__WHAT THE TASK ASKS__.
Extract all lines in the data that contain the word "which".

··········

Surrogate-model predictions

| crystal | symmetry | case | functional | remark | result |
|---|---|---|---|---|---|
| GaP (gallium phosphide) | F-43m, no. 216 | diffusion of interstitial Nb, zinc-blende, singly positive | ML-r²SCAN | - | migration barrier 1.4 eV |
| CoSi2 (cobalt silicide) | Fm-3m, no. 225 | diffusion of interstitial He, fluorite-type | ML-predicted r²SCAN | - | migration barrier 0.36 eV |
| quartz (SiO2) | P3221, no. 154 | Cu–Sc complex (Cu_i–Sc_Si) | surrogate HSE06 | shallow levels aren't counted | charge-state transition level (0/1+) referenced to the VBM 2.48 eV |
| BN | F-43m, no. 216 | Mg–C complex (MgB–CN) | ML-estimated HSE06 | - | E_b (energy released on pairing) for C_N^{0} + Mg_B^{1-} -> (C_N-Mg_B)^{1-} 0.1 eV |
| monoclinic HfO2 | - | Si–B complex (SiHf–BHf) | estimated HSE06 | shallow levels aren't counted | charge-state transition level (0/1+) referenced to the VBM 0.87 eV |
| InP | F-43m | vanadium migration by the interstitial mechanism, zinc-blende, charge 0 | ML-r²SCAN | - | migration barrier 1.08 eV |
| ZnS (zinc sulfide) | F-43m, no. 216 | diffusion of interstitial Ni, zinc-blende, doubly positive | surrogate r²SCAN | - | migration barrier 0.8 eV |
| A-La2O3 | - | Ti–Na complex (TiLa–NaLa) | surrogate HSE06 | - | E_b (energy released on pairing) for Na_La^{2-} + Ti_La^{1+} -> (Na_La-Ti_La)^{1-} 0.49 eV |
| GeO2 | P42/mnm, no. 136 | Ge-vacancy-assisted migration of Ge-site Ga, rutile, net charge -5 | ML-predicted r²SCAN | - | migration barrier 2.55 eV |
| m-ZrO2 | - | Ca–As complex (CaZr–AsO) | ML-predicted HSE06 | shallow levels aren't counted | charge-state transition level (3−/1−) referenced to the VBM 3.07 eV |
| diamond cubic Si | Fd-3m, no. 227 | Bi–Al complex (BiSi–AlSi) | ML-HSE06 | - | E_b (energy released on pairing) for Al_Si^{1-} + Bi_Si^{1+} -> (Al_Si-Bi_Si)^{0} 0.67 eV |
| fluorite CeO2 | - | Cl–Sc complex (Cl_i–Sc_Ce) | ML-HSE06 | - | E_b (energy released on pairing) for Sc_Ce^{1-} + Cl_i^{0} -> (Sc_Ce-Cl_i)^{1-} 0.87 eV |
| 2H-WSe2 | P63/mmc | N on Se's site next to interstitial Ni | ML-HSE06 | - | E_b (energy released on pairing) for neutral defects 1.23 eV |
| anatase (TiO2) | - | C–Si complex (C_i–Si_Ti) | surrogate HSE06 | - | E_b (energy released on pairing) for neutral defects 0.85 eV |
| corundum (Al2O3) | - | vacancy–Nb complex (VO–NbAl) | estimated HSE06 | shallow levels aren't counted | charge-state transition level (4−/3−) referenced to the VBM 8.08 eV |
| zincblende SiGe | - | Fe–B complex (Fe_i–B_Ge), long-range-ordered alloy | estimated HSE06 | - | E_b (energy released on pairing) for neutral defects 1.03 eV |
| cubic diamond (C) | - | Te–N complex (TeC–NC) | ML-estimated HSE06 | shallow levels aren't counted | charge-state transition level (0/1+) referenced to the VBM 4 eV |
| zircon-type HfSiO4 | - | vacancy–Se complex (VHf–SeO) | ML-predicted HSE06 | - | E_b (energy released on pairing) for p-type limit, E_F = E_v 4.57 eV |
| Si2N2O | Cmc21, no. 36 | Sc–Ga complex (ScSi–GaN) | ML-predicted HSE06 | shallow levels aren't counted | charge-state transition level (3+/4+) referenced to the VBM 0.22 eV |
| zinc-blende ZnSe | F-43m | Nb on Zn's site next to a vacancy of Se | surrogate HSE06 | - | E_b (energy released on pairing) for neutral defects 0.78 eV |
| antiferrodistortive SrTiO3 | - | Li–Fe complex (LiSr–FeTi) | ML-HSE06 | shallow levels aren't counted | charge-state transition level (0/1+) referenced to the VBM 0.47 eV |
| β-Ga2O3 | - | Te–Ca complex (TeO–CaGa) | ML-HSE06 | shallow levels aren't counted | charge-state transition level (3+/4+) referenced to the VBM 0.66 eV |
| GaSb (gallium antimonide) | F-43m, no. 216 | diffusion of interstitial Au, zinc-blende, singly positive | estimated HSE06 | - | migration barrier 0.31 eV |
| wurtzite AlN | P63mc, no. 186 | Co–Mn complex (Co_i–Mn_Al) | ML-predicted HSE06 | shallow levels aren't counted | charge-state transition level (1+/2+) referenced to the VBM 1.19 eV |
| SiC | P63mc, no. 186 | C-vacancy-assisted migration of C-site Mo, 4H, doubly negative | surrogate r²SCAN | - | migration barrier 4.35 eV |
| zincite (ZnO) | - | Fe–In complex (Fe_i–In_Zn) | estimated HSE06 | - | E_b (energy released on pairing) for In_Zn^{1+} + Fe_i^{2+} -> (In_Zn-Fe_i)^{3+} -1.12 eV |
| InGaZnO4 (indium gallium zinc oxide) | P2/m, no. 10 | Re–As complex (ReZn–AsGa), long-range-ordered alloy | ML-predicted HSE06 | shallow levels aren't counted | charge-state transition level (2+/3+) referenced to the VBM 2.12 eV |
| Ge | Fd-3m, no. 227 | diffusion of interstitial Au, diamond-cubic, singly positive | estimated r²SCAN | - | migration barrier 0.18 eV |
| WS2 (tungsten sulfide) | P63/mmc, no. 194 | diffusion of interstitial Li, bulk 2H, singly positive | ML-estimated r²SCAN | - | migration barrier 0.6 eV |
| bixbyite In2O3 | Ia-3, no. 206 | La–C complex (LaIn–CO) | estimated HSE06 | - | E_b (energy released on pairing) for C_O^{4+} + La_In^{0} -> (C_O-La_In)^{4+} -0.02 eV |
| Cu2O (copper oxide) | Pn-3m, no. 224 | Ti–Mg complex (TiCu–MgCu) | ML-HSE06 | shallow levels aren't counted | charge-state transition level (1+/2+) referenced to the VBM 1.07 eV |
| AlAs (aluminum arsenide) | F-43m, no. 216 | diffusion of interstitial Sn, zinc-blende, net charge +4 | surrogate HSE06 | - | migration barrier 2.34 eV |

Please note that all values here are machine-learned estimates of the indicated method's results, not actual calculations or measurements. Some random noise has been added.

ML-HSE06 puts the pair binding energy (neutral charge states, negative if unbound) for a defect pair in crystalline InGaZnO4, with Ga and Zn ordered in rows with Ca substituting for Zn next to the B interstitial at 0.59 eV.
Estimated neutral-pair binding energy (positive when the pair is more stable than its separate neutral parts) for the S_i defect and Cu at an interstitial site in adjacent positions in the tetragonal SrTiO3 lattice (ML-HSE06): about 2.6 eV.
Within ML-r2SCAN, the relaxed work of separation (impurity left on the energetically preferred surface) for the W(110)-on-V-ended V3Si(001) (A15 structure) interface carrying an amount of Ti equivalent to 0.58 ML (remark: not checked against measurements) comes to about 4.76 J/m².
When the first-neighbour pair formed by substitutional Ni on the Si site and Fe at an interstitial site in SiGe (F-43m) is treated with ML-HSE06, the neutral complex binding energy is 1.7 eV.
Density functional theory with ML-HSE06 puts the neutral-pair binding energy for the B interstitial in the first coordination shell of B at an interstitial site in fluorite CeO2 at 0.2 eV.
The ML-r2SCAN+rVV10 data give the work of separation (relaxed separated slabs minus the joined interface, per unit area, with the impurity on its preferred side) for the Mg(0001)/rhombohedral MoB2-type MoB2(10-14) interface with 1/3 ML of N (remark: this method has passed no lab check, and failed one on pairs that react) as about 2.5 J/m².
Question: For interstitial Al with Ca occupying one Ti site as its nearest neighbour in TiO2 (I41/amd), what is the pair binding energy (neutral charge states, negative if unbound) in ML-HSE06? Answer: 4.5 eV.
ML-r2SCAN predicts the interface segregation energy (lowest-energy interface site minus semiconductor bulk site) for an extra Ti atom between lattice sites at the interface of Ge(111) with an overlayer of ZrSi (remark: an idealized interface) to be about -2.8 eV.
What does ML-HSE06 give for the binding energy (separated minus paired, all defects neutral) of a defect pair in Si with interstitial Zn next to an interstitial Na atom? 0.9 eV.
If you need the binding energy (cost of moving the two defects far apart, all species neutral) for zinc-blende GaSb with H at a site normally held by Sb sitting right next to C on the Sb sublattice, ML-HSE06 gives 1.0 eV.
Next is substitutional Y on the Ge site in the first coordination shell of substitutional Mg on the Si site in SiGe (F-43m), where ML-HSE06 puts the binding energy (cost of moving the two defects far apart, all species neutral) at 2.0 eV.
Applied to RuO2(100) (rutile structure) coated with Pt(111), with H at 8.7 atoms per nm² at the boundary (remark: this method has passed no lab check, and failed one on pairs that react), ML-r2SCAN+rVV10 gives the relaxed work of separation (impurity left on the energetically preferred surface) as 1.6 J/m².
For a system consisting of Al2O3 (R-3c) with B at an interstitial site sitting right next to the Zr interstitial, the ML-HSE06 neutral complex binding energy is 2.7 eV.
For Cu(111) on Pd2Si(0001) (Fe2P structure) with O at a dose of 4.2e14 cm^-2 where the two meet (remark: this method has passed no lab check, and failed one on pairs that react), ML-r2SCAN+rVV10 gives the relaxed interfacial work of separation as about 2.1 J/m2.
What does ML-r2SCAN give for the relaxed work of separation of cuprite-type Cu2O(111) covered first with Mn impurities at 4.3e14 cm⁻² and then with CuAu(101) (remark: not checked against measurements)? 1.9 J/m2.
Property: work of separation (relaxed separated slabs minus the joined interface, per unit area, with the impurity on its preferred side); system: an overlayer of Pt(001) on MgO(110) (rock salt structure) with 2.0 C atoms per square nanometre at the buried interface (remark: this method failed a lab check: a work of adhesion's change between two substrates); ML-r2SCAN+rVV10 value: about 2.3 J/m2.

Estimated by a model fitted to DFT

ML-predicted HSE06 gives W on Hf's site next to interstitial Cu in HfO2 [Pca21] (remark: shallow levels aren't counted) a (2+/+) double donor level below the conduction band of 2.83 eV.

surrogate HSE06 gives the (P_Ga–Li_Ga) defect complex in zinc-blende gallium(III) arsenide [F-43m, cubic] a binding energy Eb (positive if bound) for Li_Ga′′ + P_Ga^{••} ⇌ (Li_Ga-P_Ga)^{×} of 1.29 eV.

ML-HSE06 predicts that the (Ta_Si–N_O) defect complex in zircon-type ZrSiO4 has a binding energy Eb (positive if bound) for N_O′ + Ta_Si^{×} ⇌ (N_O-Ta_Si)′ of 0.29 eV.

ML-HSE06 gives As on C's site next to C on Si's site in 4H-SiC [P63mc] (remark: shallow levels aren't counted) a (+/0) donor level above the valence band of 3 eV.

ML-predicted HSE06 gives B on Al's site next to Se on N's site in wurtzite AlN [P63mc] (remark: shallow levels aren't counted) a (+/0) donor level above the valence band of 5.13 eV.

estimated HSE06 predicts that the (Sr_Si–Al_Si) defect complex in β-trisilicon tetranitride [P63/m, hexagonal] (remark: shallow levels aren't counted) has a (2−/3−) triple acceptor level above the valence band of 3 eV.

ML-estimated HSE06 gives In on Cu's site next to a vacancy of Cu in Cu2O [Pn-3m] (remark: shallow levels aren't counted) a (0/−) acceptor level above the valence band of 1.87 eV.

estimated HSE06 predicts that Lu on Mo's site next to Ta on Mo's site in 2H-MoS2 [P63/mmc] has a binding energy Eb (positive if bound) for Lu_Mo′ + Ta_Mo′ + h⁺ ⇌ (Lu_Mo-Ta_Mo)′ of -0.12 eV.

ML-predicted r2SCAN gives interstitial W diffusion in β-gallia (doubly positive) a migration barrier of 1.19 eV.

ML-estimated HSE06 predicts that the (Fe_Zr–Ca_Zr) defect complex in m-zirconium oxide has a binding energy Eb (positive if bound) for Ca_Zr^{×} + Fe_Zr^{×} ⇌ (Ca_Zr-Fe_Zr)^{×} of 0.73 eV.

surrogate HSE06 predicts that interstitial Se diffusion in bixbyite indium sesquioxide (net charge +6) has a migration barrier of 2.01 eV.

ML-predicted HSE06 predicts that the (Ta_La–Sr_Al) defect complex in rhombohedral lanthanum aluminum oxide (remark: shallow levels aren't counted) has a (−/2−) double acceptor level above the valence band of 5.15 eV.

ML-estimated HSE06 gives the (Be_i–Fe_Zr) defect complex in ordered Hf0.5Zr0.5O2 [Pc, monoclinic] (chemically ordered alloy) a binding energy Eb (positive if bound) for Fe_Zr′′ + Be_i^{×} ⇌ (Fe_Zr-Be_i)′′ of 0.85 eV.

ML-predicted HSE06 predicts that the (Fe_i–Sb_Si) defect complex in diamond cubic elemental silicon [Fd-3m, cubic] has a binding energy Eb (positive if bound) for neutral defects of 0 eV.

ML-predicted HSE06 predicts that the (Na_Ga–Fe_Ga) defect complex in hexagonal gallium(III) nitride (remark: shallow levels aren't counted) has a (0/−) acceptor level above the valence band of 0.63 eV.

ML-predicted r2SCAN predicts that interstitial Re diffusion in zinc-blende ZnTe (net charge 0) has a migration barrier of 0.97 eV.

ML-estimated r2SCAN predicts that migration of the F_O–V_O pair in wurtzite beryllia (singly positive) has a migration barrier of 4.73 eV.

ML-estimated r2SCAN predicts that N migration by the interstitial mechanism in BAs [F-43m] (zinc-blende, charge +3) has a migration barrier of 1.54 eV.

ML-predicted HSE06 predicts that C on Si's site next to interstitial vanadium (V, which isn't a vacancy) in alpha-quartz SiO2 [P3221] has a binding energy Eb (positive if bound) for C_Si^{×} + vanadium_i′ + e⁻ ⇌ (C_Si-vanadium_i)′′ of 2.85 eV.

ML-predicted r2SCAN predicts that migration of the Si_O–V_O pair in bixbyite yttrium(III) oxide (net charge 0) has a migration barrier of 2.15 eV.

estimated HSE06 predicts that the (Ta_Al–C_O) defect complex in sapphire (aluminium oxide) (remark: shallow levels aren't counted) has a (8+/6+) transition level above the valence band of 0.58 eV.

estimated HSE06 predicts that Zr on Ti's site next to interstitial Ni in anatase TiO2 [I41/amd] has a binding energy Eb (positive if bound) for Zr_Ti^{×} + Ni_i^{•} ⇌ (Zr_Ti-Ni_i)^{•} of -0.05 eV.

ML-predicted HSE06 predicts that the (Mg_Zn–Be_Ga) defect complex in indium gallium zinc oxide [P2/m, monoclinic] (chemically ordered alloy) (remark: shallow levels aren't counted) has a (0/−) acceptor level above the valence band of 0.76 eV.

ML-HSE06 gives the (Na_i–S_Sb) defect complex in gallium(III) antimonide-I a binding energy Eb (positive if bound) for S_Sb^{•} + Na_i^{•} ⇌ (S_Sb-Na_i)^{••} of -0.2 eV.

estimated HSE06 gives S on Ge's site next to vanadium (V, which isn't a vacancy) on Ge's site in diamond-cubic Ge [Fd-3m] a binding energy Eb (positive if bound) for neutral defects of 1.63 eV.

estimated r2SCAN predicts that migration of the Zr_Zn–V_Zn pair in zinc-blende ZnSe (net charge 0) has a migration barrier of 1.59 eV.

estimated HSE06 predicts that the (Zr_Sn–Nb_Sn) defect complex in cassiterite (stannic oxide) has a binding energy Eb (positive if bound) for Fermi level in the middle of the gap of 0.17 eV.

ML-estimated HSE06 predicts that the (Mg_In–B_In) defect complex in zinc-blende indium(III) phosphide [F-43m, cubic] has a binding energy Eb (positive if bound) for neutral defects of 0.02 eV.

surrogate HSE06 predicts that B on Si's site next to P on Si's site in zinc-blende SiGe [F-43m] (an ordered alloy) has a binding energy Eb (positive if bound) for Fermi level in the middle of the gap of 0.28 eV.

ML-HSE06 predicts that the (Mg_Ge–Be_Ge) defect complex in α-quartz germanium oxide has a binding energy Eb (positive if bound) for Be_Ge′ + Mg_Ge^{×} ⇌ (Be_Ge-Mg_Ge)′ of 1.8 eV.

estimated HSE06 predicts that the (Mn_i–O_Mg) defect complex in rock-salt magnesia has a binding energy Eb (positive if bound) for O_Mg^{×} + Mn_i^{••} ⇌ (O_Mg-Mn_i)^{••} of 2.57 eV.

surrogate HSE06 gives the (Na_i–Hf_La) defect complex in A-type lanthanum(III) oxide (remark: shallow levels aren't counted) a (2+/0) transition level above the valence band of 4.78 eV.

··········

__EXERCISE SOLUTION__.
ML-predicted HSE06 predicts that C on Si's site next to interstitial vanadium (V, which isn't a vacancy) in alpha-quartz SiO2 [P3221] has a binding energy Eb (positive if bound) for C_Si^{×} + vanadium_i′ + e⁻ ⇌ (C_Si-vanadium_i)′′ of 2.85 eV.
estimated HSE06 gives S on Ge's site next to vanadium (V, which isn't a vacancy) on Ge's site in diamond-cubic Ge [Fd-3m] a binding energy Eb (positive if bound) for neutral defects of 1.63 eV.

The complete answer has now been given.